#### TASK GOAL:
Using the records below, give the number of lines where the string "barriers" shows up. Add nothing to it.

#### DATASET ENTRIES:
First-principles data

the reaction AlCl2* → AlCl* + Cl* on Rh(111) / harmonic transition-state theory on rev-vdW-DF2 (remark: this method missed its lab check on barriers) / log10 of the forward rate constant in s⁻¹ (200 °C): 10.6 / log10 of the forward rate constant in s⁻¹ (300 °C): 11.0 / log10 of the forward rate constant in s⁻¹ (400 °C): 11.2 / log10 of the backward rate constant in s⁻¹ (300 °C, per site at unit coverages): 9.3
process e⁻ + BH3(OH2) → BH2(OH2)⁻ + H (DEA, gas phase, product anion as loosely associated fragments) / PBE0-D3(BJ)//ωB97X-D3(BJ) (remark: not checked against measurements) / thermochemical threshold energy at 0 K: 0.90 eV
the reaction Co(acac)* → Co(CH3C(O)CHC(CH2)O)* + H* on Co(0001), acac: acetylacetonate / harmonic transition-state theory on optB88-vdW//rev-vdW-DF2 (remark: the same calculation in rev-vdW-DF2 missed its lab check on barriers) / log10 of the forward rate constant in s⁻¹ (200 °C): 9.0 / log10 of the forward rate constant in s⁻¹ (300 °C): 9.7 / log10 of the forward rate constant in s⁻¹ (400 °C): 10.2 / log10 of the backward rate constant in s⁻¹ (300 °C, per site at unit coverages): 7.0
β-Si3N4(0001) with 6.0 F and 6.0 NH per nm², band of the N-H stretch of NH bonded to two Si (9 modes per cell), simulation cell of 1.5 nm² / rev-vdW-DF2 (remark: not checked against measurements) / infrared intensity (per cell, field normal to the surface): 140 km/mol
Al (space group Fm-3m), under a constant hydrostatic pressure of 4 GPa, in tension along [111], other stresses relaxed, stress and strain counted from the hydrostatic state / DFT (PBEsol) (remark: past the first instability in r2SCAN) / true tensile stress (at 17.5% tensile strain): 13.2 GPa / true tensile stress (at 20% tensile strain): 14.1 GPa / true tensile stress (at 22.5% tensile strain): 14.7 GPa / true tensile stress (at 25% tensile strain): 15.1 GPa / true tensile stress (at 27.5% tensile strain): 15.5 GPa / true tensile stress (at 30% tensile strain): 15.7 GPa
star-C4 adsorbed on Ni/Si-terminated NiSi(111), star-C4: three bare carbon atoms around a fourth / optB88-vdW//rev-vdW-DF2 (remark: the same calculation in rev-vdW-DF2 missed its lab check; the surface itself rearranges) / formation energy (against CH4(g) and H2(g)): 8.14 eV
W(110) with 0.9 F per nm² on its terrace, etch step *WO2 + *F → WO2F(g) (the W is an adatom, and takes F from the terrace), 1.13 nm² cell / rev-vdW-DF2//r²SCAN+rVV10 (remark: not checked against measurements) / reaction energy (to the adsorbed products, before desorption): -0.15 eV
CHCHCHCH(C)O on the (111) surface of molybdenum / r²SCAN+rVV10//rev-vdW-DF2 (remark: the same calculation in rev-vdW-DF2 missed its lab check) / formation energy (against CH4(g), H2O(g) and H2(g)): 3.96 eV
wurtzite AlN with Mg on 4.17% of the cation sites and Ta on 2.08% of the cation sites, stress-free, one quasi-random Al45Mg2TaN48 cell, uniform polarization reversal through the layered hexagonal structure / DFT-LDA (remark: not checked against measurements) / switching barrier: 161.8 meV per formula unit / energy of the reversed state relative to the start, with the dopants left in place: 1.2 meV per formula unit / spontaneous polarization (half the charge switched along c): 133.3 μC/cm²
diffusion of the Co vacancy in bulk B20 CoSi / RPBE (remark: the same calculation in r2SCAN missed its lab check; the saddle's electronic state is unsure) / migration barrier: 3.02 eV
bare Cu(111) slab, reaction Hf(OtBu)4 → C16H35HfO4* + H* (by C-H scission; Hf(OtBu)4 = tetrakis(tert-butoxo)hafnium) at a full inhibitor layer of butylphosphonic acid (bound by BuPO3H2 → PC4H10O3* + ½ H2; 5.4 per nm²), less one molecule per cell,, surface cell area 1.48 nm², p = 10 Pa / transition-state theory on r²SCAN+rVV10 (remark: not checked against measurements; a surface atom is drawn up, over an unknown barrier; from a constrained structure, not a true saddle; the inhibitors move aside, over an unknown barrier; the reference layer relaxed to a lower form; with estimated vibrations) / log10 of the prefactor of the reaction from the adsorbed state in s⁻¹ (250 °C): 11.6 / log10 of the rate constant of the reaction from the adsorbed state in s⁻¹ (250 °C): -19.3
bare amorphous InGaZnO4, surface Zn atom (bonded to 3 O, and to O of the adsorbate; 2.7 Å below the adsorbate-free surface's top heavy atom) beside intact adsorbed H2O2, coverage 0.86 per nm² / PBEsol ΔSCF on r²SCAN+rVV10 geometries (remark: its lab check passed, but had no case like this; one small patch, and a learned potential made the glass; at best metastable, as a reacted form is lower) / core-level Zn 2p3/2 binding-energy shift (relative to the substrate's own line): 0.14 eV
gas-phase reaction WF6 + cyclo[CH2SiH2CH2SiH2] → W(CH2SiH2CH2SiH2F)F5, second reactant: a molecular model of a carbosilane ring of two Si; surface modeled: a low-k organosilicate / transition-state theory with Eckart tunneling on PW6B95-D3(BJ)//ωB97X-D3(BJ) (remark: not checked against measurements) / log10 of the rate constant in cm³ molecule⁻¹ s⁻¹ (100 °C, high-pressure limit): -34.3 / log10 of the rate constant in cm³ molecule⁻¹ s⁻¹ (200 °C, high-pressure limit): -30.2 / log10 of the rate constant in cm³ molecule⁻¹ s⁻¹ (300 °C, high-pressure limit): -27.5 / log10 of the rate constant in cm³ molecule⁻¹ s⁻¹ (400 °C, high-pressure limit): -25.6
solid C8H18Br4Si2 (SMILES CC(C)(C)[Si](Br)(Br)[Si](Br)(Br)C(C)(C)C), crystal of discrete molecules packed in P-1, 1 f.u. in the primitive cell / r²SCAN-D4//rev-vdW-DF2 (remark: the same calculation in rev-vdW-DF2 missed its lab check on differences between like compounds) / static sublimation energy (no vibrations): 90.2 kJ/mol / sublimation enthalpy at 298 K: 86.3 kJ/mol / D4 dispersion part of the static sublimation energy: 61.8 kJ/mol
interstitial N at the coincidence interface of Al-terminated θ-CuAl2(001) with Ti(0001), energetically most stable site, one solute per 1.08 nm², matched 3:15 in surface cells, 15° rotated, Ti at 0.1% and -3.6% strain / r2SCAN meta-GGA (remark: an idealized interface, with no sites tried inside the Ti; the partner has distorted; the host has moments that may be an artifact; the interface was relaxed in a higher electronic state) / shortest N-Al distance from the solute: 2.01 Å / shortest N-Ti distance from the solute: 2.03 Å / Voronoi volume of the N solute: 9.0 Å³
(2×1)-reconstructed germanium (100) surface with one chlorine atom bonded to each dimer atom, recoil ejection of GeCl from the surface, individual trajectory after a 6.496 eV surface-normal kick toward the vacuum on GeCl as a whole, linked to the slab by 3 Ge–Ge bonds, its Ge located 2.03 Å below the uppermost atom, 1.28 nm² cell at 0 K / r²SCAN molecular dynamics / kinetic energy of the GeCl along the normal (at 15.89 fs): 5.70 eV / kinetic energy of the GeCl along the normal (at 32.88 fs): 4.05 eV / kinetic energy of the GeCl along the normal (at 52.23 fs): 2.80 eV / kinetic energy of the GeCl along the normal (at 79.9 fs): 2.14 eV / kinetic energy of the GeCl along the normal (at 106.51 fs): 1.71 eV / kinetic energy of the GeCl along the normal (at 133.06 fs): 1.33 eV
bare Ru(0001), tetrakis(dimethylamido)hafnium adsorbed on a full inhibitor layer of butanoic acid (bound by nPrCOOH → C4H7O2* + ½ H2; 6.3 per nm²), less one molecule per cell,, 1.57 nm² cell / rev-vdW-DF2//r²SCAN+rVV10 (remark: not checked against measurements) / molecular adsorption energy (negative if bound): -0.49 eV
Si3N4 on the polar faces of GaN, N atom (bonded to 3 Si at 1.72 to 1.80 Å; 3.0 Å from the defect's centre; 4.2 Å into the amorphous Si3N4 from the interface at the Ga face (0001) of GaN) at an N vacancy (charge -1; 5.1 Å into the amorphous Si3N4 from the interface at the Ga face (0001) of GaN) in a stack / HSE06 ΔSCF (remark: atoms' shifts narrowly missed their lab check; one small model of the interface; includes a wider rearrangement of the stack; includes this model's interface dipole) / core-level N 1s binding-energy shift (relative to the mean line inside the GaN without the defect): -0.93 eV
the gas-phase dissociative electron attachment e⁻ + c-C4H2F4 → C4HF4 (SMILES FC1(F)[C]=CC1(F)F) + H⁻, parent molecule: 3,3,4,4-tetrafluorocyclobutene / r²SCAN-D4//ωB97X-D3(BJ) (remark: not checked against measurements) / thermochemical threshold energy at 0 K: 4.07 eV
aqueous [La(NO3)(H2O)7]²⁺, square antiprismatic, singlet, ligand bound by 1 O; ligand, in any protonation state: nitrate / ωB97M-V/SMD//B3LYP-D4 with no outer waters / Wiberg bond order from La to the ligand's O: 0.27 / lowest Wiberg bond order from La to water: 0.26 / highest Wiberg bond order from La to water: 0.27
an adlayer of atomic F on Si-terminated Mo3Si(110), 1.35 nm² cell / rev-vdW-DF2 (remark: not checked against measurements; the surface itself rearranges; at best metastable in rev-vdW-DF2; may be far too high, as forms that rebuild the surface were set aside) / mean formation energy per adsorbate (20.0 per nm², against F2(g)): -3.47 eV
gas-phase reaction Al(NEtMe)3 + H2S → Al(NEtMe)2(SH) + HNEtMe / ωB97M(2)//PBE0-D3(BJ) (remark: not checked against measurements) / reaction enthalpy at 298 K: -32.4 kJ/mol
bixbyite In2O3 (space group Ia-3), Zn on In's site next to a vacancy of In, charge -1, spin 1/2, on the In site with 6 O at a mean 2.18 Å and the In site with 6 O at a mean 2.19 Å, about C1 symmetry, nucleus: O with 1 O at 1.31 Å and 1 In at 2.47 Å, with the most spin / HSE06 hybrid DFT / net p spin on the atom (in its PAW sphere): 0.456 electrons
alpha-quartz SiO2 (space group P3221), P on Si's site next to a vacancy of O, charge +1, atom: O with 1 P at 1.56 Å and 1 Si at 1.69 Å, 1.6 Å from the defect / r2SCAN meta-GGA / Bader charge of O (ground state): -1.57 e / change in the Bader charge of O (from the perfect crystal): 0.05 e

#### EXERCISE OUTPUT:
2